- [EXERCISE INSTRUCTIONS]: In the listing below, locate the line containing "film 0.00 eV |" and the line containing "states/(eV atom) |". Output both of them and every line between, exactly as written, and nothing more.
== == ==
| compound | symmetry | system | functional | remark | result |
|---|---|---|---|---|---|
| gaseous MoO2Br2 | - | name: dibromodioxomolybdenum | ωB97X-D3(BJ) | - | molybdenum–oxygen distance (centre to ligand) 1.656 Å; molybdenum–bromine distance (centre to ligand) 2.385 Å; Br-Mo-Br bond angle 111 °; smallest ∠(Br–Mo–O) 109 °; widest angle at molybdenum between Mo–Br and Mo–O bonds 110 °; O-Mo-O bond angle 107 ° |
| amorphous SiO2 with 4.1 OH per nm² | - | reaction O-H* + Hf(MeCp)2Me(OMe) → O-Hf(MeCp)2Me* + MeOH (Hf(MeCp)2Me(OMe) = methoxo(methyl)bis(methylcyclopentadienyl)hafnium) at a full inhibitor layer of (dimethylamino)trimethylsilane (bound by SiMe3(NMe2) + H* → SiC3H9* + C2H7N; 2.8 per nm²), 1.45 nm² cell, gas at 10 Pa | transition-state theory on r²SCAN+rVV10 | not checked against measurements; a higher saddle may lie on the way; one patch of a glass that a learned potential made; the slab has a lower form; with estimated vibrations | Arrhenius parameter Ea for the rate constant from the adsorbed state at 250 °C 3.11 eV; base-10 logarithm of the Arrhenius A factor for reaction from the adsorbed precursor state in s⁻¹ at 250 °C 10.1; log10(k/s⁻¹) from the adsorbed state at 250 °C -19.9; log10 of the reaction probability at 250 °C -32.9 |
| free-standing rock-salt (Fm-3m) ZnO(100) slab with 8 cation layers | - | no adsorbates | LDA on r²SCAN+rVV10 geometries | not checked against measurements | surface formation energy (mean of both faces) 0.97 J/m2; energy above the bulk wurtzite phase (P63mc) 353.6 meV per cation; energy of the crystal that it was cut from relative to the bulk wurtzite (P63mc) phase 216.6 meV per cation; magnitude of the vacuum-level step across the film 0.00 eV |
| bare (100) face of TiN | - | reaction GaMe3 → C3H8Ga* + H* (by C-H scission, on the surface's metal atoms; GaMe3 = trimethylgallium), 1.16 nm² surface unit cell, gas-phase pressure of 10 Pa | transition-state theory on rev-vdW-DF2//r²SCAN+rVV10 | this method missed its lab check on sticking probabilities; assumes that the H is carried off | base-10 logarithm of the per-site net rate in s⁻¹ at 150 °C, assuming no competing reactions -8.6; base-10 logarithm of the per-site net rate in s⁻¹ at 250 °C, assuming no competing reactions -7.3; base-10 logarithm of the per-site net rate in s⁻¹ at 350 °C, assuming no competing reactions -6.5; base-10 logarithm of the per-site net rate in s⁻¹ at 450 °C, assuming no competing reactions -5.8 |
| beryllium–mercury neutral-atom pair in isolation | - | head-on approach along the lowest potential curve found, at the stated c.m. energy | scalar-relativistic PBE0 | not checked against measurements | closest-approach distance at 1000 eV 0.4004 Å; closest-approach distance at 3000 eV 0.256 Å |
| Ir-Al compound IrAl | Pm-3m, cubic | unsupported nanowire of diameter 0.98 nm with its axis along [110], made, modeled as a periodic Al12Ir12 cell of 24 atoms | RPBE on rescaled r²SCAN geometries | - | Fermi-level DOS per atom 0.647 states/(eV atom) |
| Ti substitution for Cu at the (112)[1-10] symmetric tilt GB in CuAl2 (θ phase) | - | areal solute density 1/0.83 nm⁻² | r²SCAN | not checked against measurements; the fracture surfaces are metastable | Δ(2γ_int) per solute atom in the Rice-Wang model, solute in the as-cleaved position (negative = embrittling) 0.61 eV; ΔW_sep per unit area, no solute redistribution after cleavage 0.12 J/m2; ΔE_seg,surf vs substitutional site in bulk CuAl2, as-cleaved solute position, negative if bound -0.83 eV |
| CH3CC/IrSi(011), Si-terminated, axes b < a < c | - | - | optB88-vdW//rev-vdW-DF2 | the same calculation in rev-vdW-DF2 missed its lab check | formation energy (reference species: CH4(g), H2(g)) 3.62 eV |
| symmetric [1-10] tilt grain boundary on the (221) plane in rutile SnO2 | - | - | PBEsol | not checked against measurements | γGB 1.470 J/m2 |
| In2O3 with an amorphous structure | - | In atom (bonded to 6 O; 3.77 Å from the defect) at an O vacancy holding one H (charge +1; as H on metal; the missing O was bonded to 4 In; nearest metals In at 2.0 Å, In at 2.5 Å, In at 2.6 Å, In at 3.0 Å and In at 3.7 Å) | r²SCAN | not checked against measurements; a learned potential made the glass; without the cell's charged background, about 0.2 eV higher per unit of positive charge; with the core hole its sign may differ | initial-state contribution to the In 1s binding energy shift from the average over In atoms in the defect-free film -0.27 eV; defect-induced initial-state shift in the In 1s binding energy of the same atom 0.07 eV |
| single Ir adatom at an A-type step on Ir(111) with In in every other edge site | - | - | r²SCAN+rVV10 | the adatom is metastable, as it's lower once it enters or rearranges the surface; the added element's arrangement is assumed | minimum Ir distance at the step's foot 2.52 Å; Bader atomic charge at the step foot -0.20 e; absolute value of the Hirshfeld magnetic moment at the step's foot 0.00 μ_B |
| monolayer NbOCl2 (NbOI2 type) | - | εxx = εyy = +4%, uniform P → −P switching in a fixed cell | PBEsol | not checked against measurements | switching barrier 168.71 meV per 8-atom cell |
| yttrium–niobium neutral-atom pair in isolation | - | lowest-lying state found, classical elastic scattering, repulsive part of the interaction, vs. relative kinetic energy | scalar-relativistic r²SCAN | not checked against measurements | diffusion cross section at 100 eV 4.76 Å²; diffusion cross section at 300 eV 3.07 Å²; diffusion cross section at 1000 eV 1.68 Å²; diffusion cross section at 3000 eV 0.868 Å² |
| clean Mo(110) | - | ordered monolayer of the thiol C12H26S (R-SH → RS* + ½ H2, R = dodecyl), 1-molecule cell, 3.58 molecules/nm² | r²SCAN+rVV10 on rev-vdW-DF2 geometries | this kind of calculation missed its lab check; such changes were mostly too negative | work-function modification Δϕ due to the coating -1.67 eV |
| Si•(Si₂Ge) dangling bond near the SiO2/Si0.5Ge0.5(001) interface with the Si0.5Ge0.5 held to the Si in-plane lattice | - | 0.8 Å into the Si0.5Ge0.5 from interface 2, total charge 0, reaction: Si• + HF → Si-F + H | LC-ωPBE | one path at one site in one model; the bonds that change differ from those named; the released atom ends up bonded, not free; not checked against measurements | Ea,fwd 1.36 eV; reverse energy barrier 1.97 eV; reaction energy, ΔE -0.60 eV |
== == ==
- [SOLUTION FOR THIS TASK]:
| free-standing rock-salt (Fm-3m) ZnO(100) slab with 8 cation layers | - | no adsorbates | LDA on r²SCAN+rVV10 geometries | not checked against measurements | surface formation energy (mean of both faces) 0.97 J/m2; energy above the bulk wurtzite phase (P63mc) 353.6 meV per cation; energy of the crystal that it was cut from relative to the bulk wurtzite (P63mc) phase 216.6 meV per cation; magnitude of the vacuum-level step across the film 0.00 eV |
| bare (100) face of TiN | - | reaction GaMe3 → C3H8Ga* + H* (by C-H scission, on the surface's metal atoms; GaMe3 = trimethylgallium), 1.16 nm² surface unit cell, gas-phase pressure of 10 Pa | transition-state theory on rev-vdW-DF2//r²SCAN+rVV10 | this method missed its lab check on sticking probabilities; assumes that the H is carried off | base-10 logarithm of the per-site net rate in s⁻¹ at 150 °C, assuming no competing reactions -8.6; base-10 logarithm of the per-site net rate in s⁻¹ at 250 °C, assuming no competing reactions -7.3; base-10 logarithm of the per-site net rate in s⁻¹ at 350 °C, assuming no competing reactions -6.5; base-10 logarithm of the per-site net rate in s⁻¹ at 450 °C, assuming no competing reactions -5.8 |
| beryllium–mercury neutral-atom pair in isolation | - | head-on approach along the lowest potential curve found, at the stated c.m. energy | scalar-relativistic PBE0 | not checked against measurements | closest-approach distance at 1000 eV 0.4004 Å; closest-approach distance at 3000 eV 0.256 Å |
| Ir-Al compound IrAl | Pm-3m, cubic | unsupported nanowire of diameter 0.98 nm with its axis along [110], made, modeled as a periodic Al12Ir12 cell of 24 atoms | RPBE on rescaled r²SCAN geometries | - | Fermi-level DOS per atom 0.647 states/(eV atom) |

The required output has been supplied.